*WORK REQUEST*. Copy all lines in the material holding the string "containing".

*GIVEN RECORDS*.
>>>
extra Mg atom in amorphous hydrogenated SiC (SiC:H) containing 42% H, charge q = +1, E_F − E_VBM = E_g/2, mean of the per-cell minimum-energy sites
functional: r²SCAN+rVV10 on r²SCAN geometries
remark: not checked against measurements; the glass is a bond-switching model; charge or spin leaves the guest in some cells
E_sol vs. bulk Mg: 1.90 eV
E_sol vs. isolated Mg atom: 0.08 eV

amorphous SiCN:H dielectric whose H atomic fraction is 21% (represented by Si46N32C26H28), one Cl2 molecule, deepest energy well in a single cell, centered 1.98 Å from the closest atom of the undisturbed matrix, with a closest contact of 2.28 Å between Cl and H
functional: PBE0-D3(BJ) on r²SCAN+rVV10 geometries
remark: not checked against measurements; the glass is a bond-switching model; for the intact gas, which may also react with the glass
energy of solution from the gas phase (negative if energetically favourable): -0.43 eV

extra Li atom in PSG with P:Si = 1:8, charge q = +1, E_F − E_VBM = E_g/2, mean of the per-cell minimum-energy sites
functional: HSE06 on r²SCAN geometries
remark: not checked against measurements; the glass is a bond-switching model
E_sol vs. isolated Li atom: -3.81 eV

single In interstitial in amorphous SiO2 containing one OH group for every six Si atoms, q = 0, average of the lowest-energy sites of the cells
functional: r²SCAN+rVV10 on r²SCAN geometries
remark: not checked against measurements; the glass is a bond-switching model
E_sol vs. bulk In: 1.79 eV
E_sol vs. isolated In atom: -0.85 eV

vitreous HfO2, one Ne atom, deepest energy well in a single cell, centered 2.54 Å from the closest atom of the undisturbed matrix, with a closest contact of 2.60 Å between Ne and O
functional: rev-vdW-DF2 on r²SCAN+rVV10 geometries
remark: not checked against measurements; a learned potential made the glass
energy of solution from the gas phase (negative if energetically favourable): 0.22 eV

an extra Si atom in amorphous Ta75Si25, relaxed from the largest voids, mean over sites
functional: RPBE on r²SCAN geometries
remark: not checked against measurements; a learned potential made the glass
E_sol vs. bulk Si: 0.04 eV

ruthenium aluminide (RuAl) (Pm-3m), F bound to the Ru vacancy, F coordination: 2 Al + 2 Ru, vacancy E_f included, F ref.: HF with H2 evolved, Ru ref.: pure element
functional: r²SCAN+rVV10 on rescaled r²SCAN geometries
remark: not checked against measurements
solution energy without ZPE correction: 2.49 eV
E_sol incl. r2SCAN ZPE: 2.42 eV

Ti5Si3 (P63/mcm), Sn on Si's site
functional: RPBE on r²SCAN geometries
remark: not checked against measurements
heat of solution of tin (references: bulk Sn and bulk Si): 1.50 eV

NiSi (Pnma), Ag on Ni's site, rich limits set by the pure elements or spontaneous vacancies, ignoring other compounds
functional: RPBE on r²SCAN geometries
remark: not checked against measurements
dissolution energy of Ag from bulk Ag (Ni-rich): 2.43 eV
dissolution energy of Ag from bulk Ag (Si-rich): 1.50 eV

titanium nitride (TiN) (Fm-3m), Zn incorporated on the N sublattice, chemical-potential range limited by precipitation of the pure elements or by vacancies forming spontaneously, without other compounds as competing phases
functional: r2SCAN
remark: not checked against measurements
dissolution energy of Zn from bulk Zn (Ti-rich): 4.41 eV
dissolution energy of Zn from bulk Zn (N-rich): 6.63 eV

copper interstitial in amorphous GeSe2, charge q = +1, E_F − E_VBM = E_g/2, mean of the per-cell minimum-energy sites
functional: r2SCAN
remark: not checked against measurements; a learned potential made the glass; the guest binds to a flaw of the glass in some cells; the glass settled further in some cells
E_sol vs. bulk Cu: 0.10 eV
E_sol vs. isolated Cu atom: -3.79 eV

vitreous Y2O3, one H2O molecule, deepest energy well in a single cell, centered 2.45 Å from the closest atom of the undisturbed matrix, with a closest contact of 1.54 Å between H and O
functional: r²SCAN on r²SCAN+rVV10 geometries
remark: not checked against measurements; a learned potential made the glass; for the intact gas, which may also react with the glass
energy of solution from the gas phase (negative if energetically favourable): -0.99 eV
<<<
*RESULT*.
extra Mg atom in amorphous hydrogenated SiC (SiC:H) containing 42% H, charge q = +1, E_F − E_VBM = E_g/2, mean of the per-cell minimum-energy sites
single In interstitial in amorphous SiO2 containing one OH group for every six Si atoms, q = 0, average of the lowest-energy sites of the cells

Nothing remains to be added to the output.